- **EXERCISE GOAL**: Return, word for word, the lines of the listing below from the one with "Simulation summary" through the one with "cell 17.95 meV/atom", and no other lines.
:: SUPPLIED MATERIAL ::
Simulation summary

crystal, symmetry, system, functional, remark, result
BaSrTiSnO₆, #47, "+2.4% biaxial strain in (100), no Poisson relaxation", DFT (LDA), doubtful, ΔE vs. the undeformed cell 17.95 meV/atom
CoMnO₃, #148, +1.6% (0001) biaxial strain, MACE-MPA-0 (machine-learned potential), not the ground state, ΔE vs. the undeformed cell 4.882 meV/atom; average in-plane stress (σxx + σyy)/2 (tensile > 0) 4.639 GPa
:::
:: SUPPLIED MATERIAL ::
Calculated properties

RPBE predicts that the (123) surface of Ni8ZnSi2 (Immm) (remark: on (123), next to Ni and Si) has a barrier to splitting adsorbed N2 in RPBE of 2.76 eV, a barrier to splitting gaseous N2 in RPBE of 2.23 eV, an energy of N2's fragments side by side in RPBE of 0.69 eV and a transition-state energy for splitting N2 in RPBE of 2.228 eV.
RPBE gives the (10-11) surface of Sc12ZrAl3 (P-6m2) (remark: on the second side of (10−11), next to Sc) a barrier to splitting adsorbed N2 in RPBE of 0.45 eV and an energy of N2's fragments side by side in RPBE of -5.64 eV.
:::
- **ANSWER**:
Simulation summary

crystal, symmetry, system, functional, remark, result
BaSrTiSnO₆, #47, "+2.4% biaxial strain in (100), no Poisson relaxation", DFT (LDA), doubtful, ΔE vs. the undeformed cell 17.95 meV/atom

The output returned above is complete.